Your task
A stretch of the entries below is to be set down exactly, running from the line with "When Se substituting" through the line with "When a sheet", both included, and no other line.

Raw data
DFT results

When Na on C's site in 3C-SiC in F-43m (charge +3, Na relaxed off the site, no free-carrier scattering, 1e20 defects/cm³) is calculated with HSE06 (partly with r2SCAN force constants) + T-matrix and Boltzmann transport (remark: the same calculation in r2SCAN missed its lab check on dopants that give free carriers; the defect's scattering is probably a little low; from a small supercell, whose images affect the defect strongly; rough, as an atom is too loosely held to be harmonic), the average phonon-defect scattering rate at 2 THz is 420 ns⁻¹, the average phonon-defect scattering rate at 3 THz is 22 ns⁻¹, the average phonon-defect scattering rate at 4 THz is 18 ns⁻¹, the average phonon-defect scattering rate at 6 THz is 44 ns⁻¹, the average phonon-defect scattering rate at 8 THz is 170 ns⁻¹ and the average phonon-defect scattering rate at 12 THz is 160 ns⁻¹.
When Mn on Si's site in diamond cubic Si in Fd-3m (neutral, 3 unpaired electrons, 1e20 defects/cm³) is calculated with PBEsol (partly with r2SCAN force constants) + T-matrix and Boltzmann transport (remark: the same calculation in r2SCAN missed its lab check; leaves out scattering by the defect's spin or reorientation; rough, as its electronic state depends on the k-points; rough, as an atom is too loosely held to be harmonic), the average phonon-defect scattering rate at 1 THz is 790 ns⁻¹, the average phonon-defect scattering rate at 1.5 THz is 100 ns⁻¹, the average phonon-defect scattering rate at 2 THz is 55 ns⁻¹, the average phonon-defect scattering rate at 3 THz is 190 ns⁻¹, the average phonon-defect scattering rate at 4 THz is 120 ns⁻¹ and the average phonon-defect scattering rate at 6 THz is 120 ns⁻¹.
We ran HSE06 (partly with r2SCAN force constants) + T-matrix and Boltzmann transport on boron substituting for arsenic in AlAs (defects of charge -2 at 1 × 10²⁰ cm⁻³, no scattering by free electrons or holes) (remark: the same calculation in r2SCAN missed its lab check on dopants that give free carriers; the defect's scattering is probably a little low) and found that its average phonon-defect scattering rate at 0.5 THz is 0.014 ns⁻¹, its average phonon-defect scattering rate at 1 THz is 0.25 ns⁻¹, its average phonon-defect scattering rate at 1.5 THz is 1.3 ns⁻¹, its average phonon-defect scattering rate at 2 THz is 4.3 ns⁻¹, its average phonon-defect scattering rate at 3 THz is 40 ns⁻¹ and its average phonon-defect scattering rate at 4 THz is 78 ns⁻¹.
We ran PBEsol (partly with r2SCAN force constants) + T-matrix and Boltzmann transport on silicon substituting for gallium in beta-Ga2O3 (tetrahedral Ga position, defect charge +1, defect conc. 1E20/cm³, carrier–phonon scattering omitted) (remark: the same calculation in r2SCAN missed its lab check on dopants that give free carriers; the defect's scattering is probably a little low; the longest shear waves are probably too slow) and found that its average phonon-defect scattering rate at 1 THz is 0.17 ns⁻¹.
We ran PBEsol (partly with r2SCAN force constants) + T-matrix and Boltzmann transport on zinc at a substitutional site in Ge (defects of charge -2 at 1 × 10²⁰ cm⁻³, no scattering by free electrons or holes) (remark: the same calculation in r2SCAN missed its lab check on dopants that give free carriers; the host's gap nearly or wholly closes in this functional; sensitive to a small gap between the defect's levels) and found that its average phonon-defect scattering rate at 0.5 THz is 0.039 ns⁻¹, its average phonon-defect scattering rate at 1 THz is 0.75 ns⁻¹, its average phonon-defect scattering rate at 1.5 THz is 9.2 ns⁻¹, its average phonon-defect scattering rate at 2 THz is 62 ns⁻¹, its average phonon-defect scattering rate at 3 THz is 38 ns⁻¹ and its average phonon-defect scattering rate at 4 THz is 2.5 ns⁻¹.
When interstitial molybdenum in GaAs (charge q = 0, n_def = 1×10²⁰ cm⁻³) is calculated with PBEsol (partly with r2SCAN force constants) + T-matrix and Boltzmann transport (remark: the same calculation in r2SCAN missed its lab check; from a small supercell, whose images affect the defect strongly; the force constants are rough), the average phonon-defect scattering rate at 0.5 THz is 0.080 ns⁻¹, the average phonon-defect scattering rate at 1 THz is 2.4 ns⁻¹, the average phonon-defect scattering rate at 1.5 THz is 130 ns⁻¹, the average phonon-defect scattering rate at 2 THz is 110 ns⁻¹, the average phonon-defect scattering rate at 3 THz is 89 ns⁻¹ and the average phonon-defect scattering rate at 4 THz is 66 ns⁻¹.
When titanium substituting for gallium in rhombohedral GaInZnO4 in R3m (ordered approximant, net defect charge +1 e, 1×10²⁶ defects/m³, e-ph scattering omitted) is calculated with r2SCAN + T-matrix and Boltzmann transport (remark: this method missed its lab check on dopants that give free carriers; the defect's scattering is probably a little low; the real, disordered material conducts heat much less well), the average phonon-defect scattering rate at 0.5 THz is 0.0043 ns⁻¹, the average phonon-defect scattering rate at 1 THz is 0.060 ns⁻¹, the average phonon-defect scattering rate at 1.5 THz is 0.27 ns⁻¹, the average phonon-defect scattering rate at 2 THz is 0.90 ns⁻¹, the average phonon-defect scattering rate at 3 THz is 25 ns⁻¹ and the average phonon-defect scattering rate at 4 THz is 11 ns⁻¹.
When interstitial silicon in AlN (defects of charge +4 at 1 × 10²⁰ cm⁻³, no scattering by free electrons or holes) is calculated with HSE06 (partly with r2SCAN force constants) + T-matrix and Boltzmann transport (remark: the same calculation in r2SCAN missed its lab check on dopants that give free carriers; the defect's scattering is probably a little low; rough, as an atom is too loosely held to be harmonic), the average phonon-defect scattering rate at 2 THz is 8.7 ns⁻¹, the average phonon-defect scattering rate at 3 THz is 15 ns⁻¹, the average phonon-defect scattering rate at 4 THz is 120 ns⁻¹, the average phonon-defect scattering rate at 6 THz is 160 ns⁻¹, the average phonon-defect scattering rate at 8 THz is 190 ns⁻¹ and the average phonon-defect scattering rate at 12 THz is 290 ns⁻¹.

...

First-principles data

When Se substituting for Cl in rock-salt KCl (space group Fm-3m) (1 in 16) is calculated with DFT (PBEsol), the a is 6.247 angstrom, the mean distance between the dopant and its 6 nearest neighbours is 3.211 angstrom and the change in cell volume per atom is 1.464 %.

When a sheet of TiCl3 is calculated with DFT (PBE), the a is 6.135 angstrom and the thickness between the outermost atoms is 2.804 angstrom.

Answer section
When Se substituting for Cl in rock-salt KCl (space group Fm-3m) (1 in 16) is calculated with DFT (PBEsol), the a is 6.247 angstrom, the mean distance between the dopant and its 6 nearest neighbours is 3.211 angstrom and the change in cell volume per atom is 1.464 %.

When a sheet of TiCl3 is calculated with DFT (PBE), the a is 6.135 angstrom and the thickness between the outermost atoms is 2.804 angstrom.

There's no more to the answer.